§ **EXERCISE OBJECTIVE**
Working from the top of the records below, reproduce each line exactly, ending once you have written the line containing "The crystal (Sn(C4H10Se)2Cl4), relaxed".

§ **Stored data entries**
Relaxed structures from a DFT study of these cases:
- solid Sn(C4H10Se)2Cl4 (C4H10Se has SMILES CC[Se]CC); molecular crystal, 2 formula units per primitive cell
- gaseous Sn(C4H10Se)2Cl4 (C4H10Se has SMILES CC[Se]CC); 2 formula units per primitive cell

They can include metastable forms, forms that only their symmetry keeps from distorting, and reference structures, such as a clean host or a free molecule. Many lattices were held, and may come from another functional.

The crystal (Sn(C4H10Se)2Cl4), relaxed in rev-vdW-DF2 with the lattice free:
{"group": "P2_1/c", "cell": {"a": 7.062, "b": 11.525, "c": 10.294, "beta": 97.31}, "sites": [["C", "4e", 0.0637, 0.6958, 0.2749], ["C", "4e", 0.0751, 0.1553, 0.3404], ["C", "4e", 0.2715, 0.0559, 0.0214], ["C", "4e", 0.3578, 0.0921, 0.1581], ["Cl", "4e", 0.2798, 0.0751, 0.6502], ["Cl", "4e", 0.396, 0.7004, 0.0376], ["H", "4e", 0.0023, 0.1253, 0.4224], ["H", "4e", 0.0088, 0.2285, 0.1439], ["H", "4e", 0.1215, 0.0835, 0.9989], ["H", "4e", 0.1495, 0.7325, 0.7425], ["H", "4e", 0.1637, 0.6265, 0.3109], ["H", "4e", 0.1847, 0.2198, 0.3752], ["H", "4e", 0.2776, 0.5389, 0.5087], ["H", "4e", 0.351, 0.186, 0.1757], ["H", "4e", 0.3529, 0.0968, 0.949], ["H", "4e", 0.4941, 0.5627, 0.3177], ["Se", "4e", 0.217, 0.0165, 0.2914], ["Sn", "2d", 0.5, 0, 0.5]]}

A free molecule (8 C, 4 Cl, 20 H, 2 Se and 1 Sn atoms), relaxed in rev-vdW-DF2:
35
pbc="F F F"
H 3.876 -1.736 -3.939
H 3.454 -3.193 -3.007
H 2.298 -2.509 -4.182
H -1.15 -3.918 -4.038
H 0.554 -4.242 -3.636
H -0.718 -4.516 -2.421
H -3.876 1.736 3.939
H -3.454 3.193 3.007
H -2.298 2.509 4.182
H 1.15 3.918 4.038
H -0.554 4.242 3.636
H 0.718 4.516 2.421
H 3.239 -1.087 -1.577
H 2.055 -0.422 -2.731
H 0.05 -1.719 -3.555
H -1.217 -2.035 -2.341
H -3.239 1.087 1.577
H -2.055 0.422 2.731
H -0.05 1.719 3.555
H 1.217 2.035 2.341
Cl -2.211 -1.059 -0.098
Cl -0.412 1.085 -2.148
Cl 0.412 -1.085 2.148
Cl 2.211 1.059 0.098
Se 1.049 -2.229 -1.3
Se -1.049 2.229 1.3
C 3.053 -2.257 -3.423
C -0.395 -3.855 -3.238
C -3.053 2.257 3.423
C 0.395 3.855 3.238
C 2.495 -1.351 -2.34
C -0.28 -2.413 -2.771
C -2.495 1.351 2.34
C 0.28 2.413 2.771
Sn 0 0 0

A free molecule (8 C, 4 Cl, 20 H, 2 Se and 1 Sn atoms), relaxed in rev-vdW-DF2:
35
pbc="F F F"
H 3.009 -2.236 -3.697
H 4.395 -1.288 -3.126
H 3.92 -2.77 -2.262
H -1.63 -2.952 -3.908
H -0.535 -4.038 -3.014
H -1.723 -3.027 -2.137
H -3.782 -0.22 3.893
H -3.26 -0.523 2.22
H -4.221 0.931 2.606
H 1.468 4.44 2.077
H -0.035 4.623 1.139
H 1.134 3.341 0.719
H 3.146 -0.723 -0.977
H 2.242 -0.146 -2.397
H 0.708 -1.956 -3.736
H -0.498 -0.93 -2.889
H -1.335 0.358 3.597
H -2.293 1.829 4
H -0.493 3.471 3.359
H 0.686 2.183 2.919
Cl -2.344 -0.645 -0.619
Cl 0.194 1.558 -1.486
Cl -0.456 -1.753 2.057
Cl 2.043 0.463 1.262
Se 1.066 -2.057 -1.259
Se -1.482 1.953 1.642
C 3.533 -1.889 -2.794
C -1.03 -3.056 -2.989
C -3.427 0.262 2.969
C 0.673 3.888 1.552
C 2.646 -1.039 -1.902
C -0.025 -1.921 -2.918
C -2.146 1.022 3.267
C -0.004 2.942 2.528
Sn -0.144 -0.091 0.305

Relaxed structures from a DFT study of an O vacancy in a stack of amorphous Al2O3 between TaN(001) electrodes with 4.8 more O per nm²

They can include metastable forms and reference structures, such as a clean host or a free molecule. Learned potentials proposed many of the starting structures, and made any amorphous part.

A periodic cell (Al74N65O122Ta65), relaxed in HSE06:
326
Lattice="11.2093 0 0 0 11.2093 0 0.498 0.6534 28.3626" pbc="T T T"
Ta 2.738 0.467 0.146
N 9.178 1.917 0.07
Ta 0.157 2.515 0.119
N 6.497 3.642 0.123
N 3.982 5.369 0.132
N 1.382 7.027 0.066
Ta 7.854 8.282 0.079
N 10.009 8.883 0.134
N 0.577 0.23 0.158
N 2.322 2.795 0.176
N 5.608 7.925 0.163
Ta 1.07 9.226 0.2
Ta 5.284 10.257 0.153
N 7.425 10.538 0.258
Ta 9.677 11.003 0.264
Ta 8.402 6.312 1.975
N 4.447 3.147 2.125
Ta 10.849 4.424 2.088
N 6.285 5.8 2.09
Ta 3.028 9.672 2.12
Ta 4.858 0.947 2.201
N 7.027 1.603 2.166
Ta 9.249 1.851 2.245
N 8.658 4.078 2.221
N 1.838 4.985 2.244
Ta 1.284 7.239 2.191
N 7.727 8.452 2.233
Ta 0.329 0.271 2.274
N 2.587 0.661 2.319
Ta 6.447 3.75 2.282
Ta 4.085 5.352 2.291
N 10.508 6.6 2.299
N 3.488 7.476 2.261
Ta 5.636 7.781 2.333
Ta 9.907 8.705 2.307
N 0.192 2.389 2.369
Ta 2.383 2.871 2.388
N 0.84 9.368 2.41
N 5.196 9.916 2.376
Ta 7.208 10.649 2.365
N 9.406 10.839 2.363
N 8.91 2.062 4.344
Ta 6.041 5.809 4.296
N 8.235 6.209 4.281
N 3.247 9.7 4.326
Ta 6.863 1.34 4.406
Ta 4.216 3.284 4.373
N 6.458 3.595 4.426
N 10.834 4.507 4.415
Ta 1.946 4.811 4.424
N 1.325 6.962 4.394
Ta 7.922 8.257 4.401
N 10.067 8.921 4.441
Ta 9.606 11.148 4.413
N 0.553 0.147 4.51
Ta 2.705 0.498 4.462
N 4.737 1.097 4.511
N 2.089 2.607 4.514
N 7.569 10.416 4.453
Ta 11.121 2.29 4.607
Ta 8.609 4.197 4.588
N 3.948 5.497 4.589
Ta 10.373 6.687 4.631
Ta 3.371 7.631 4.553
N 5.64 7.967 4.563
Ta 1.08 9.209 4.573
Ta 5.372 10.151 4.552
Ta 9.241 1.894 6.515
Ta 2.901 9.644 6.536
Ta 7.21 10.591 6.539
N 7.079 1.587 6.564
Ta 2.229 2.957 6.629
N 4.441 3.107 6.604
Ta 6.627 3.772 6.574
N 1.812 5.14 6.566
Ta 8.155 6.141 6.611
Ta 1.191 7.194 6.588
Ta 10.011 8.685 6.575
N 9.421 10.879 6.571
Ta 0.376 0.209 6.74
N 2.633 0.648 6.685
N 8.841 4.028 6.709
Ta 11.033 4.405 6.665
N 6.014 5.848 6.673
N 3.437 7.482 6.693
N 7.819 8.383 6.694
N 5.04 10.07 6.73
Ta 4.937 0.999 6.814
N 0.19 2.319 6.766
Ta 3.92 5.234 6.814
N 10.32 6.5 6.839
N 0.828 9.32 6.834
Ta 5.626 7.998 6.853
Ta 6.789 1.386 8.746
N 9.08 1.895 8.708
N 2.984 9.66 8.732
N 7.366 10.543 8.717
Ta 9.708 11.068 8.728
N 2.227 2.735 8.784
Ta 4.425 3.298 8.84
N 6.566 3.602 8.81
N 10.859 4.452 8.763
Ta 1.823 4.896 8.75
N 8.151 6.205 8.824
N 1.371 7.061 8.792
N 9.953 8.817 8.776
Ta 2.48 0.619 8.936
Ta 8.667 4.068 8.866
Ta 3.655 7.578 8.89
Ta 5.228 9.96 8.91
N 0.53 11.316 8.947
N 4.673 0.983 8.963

§ **REPLY**
Relaxed structures from a DFT study of these cases:
- solid Sn(C4H10Se)2Cl4 (C4H10Se has SMILES CC[Se]CC); molecular crystal, 2 formula units per primitive cell
- gaseous Sn(C4H10Se)2Cl4 (C4H10Se has SMILES CC[Se]CC); 2 formula units per primitive cell

They can include metastable forms, forms that only their symmetry keeps from distorting, and reference structures, such as a clean host or a free molecule. Many lattices were held, and may come from another functional.

The crystal (Sn(C4H10Se)2Cl4), relaxed in rev-vdW-DF2 with the lattice free:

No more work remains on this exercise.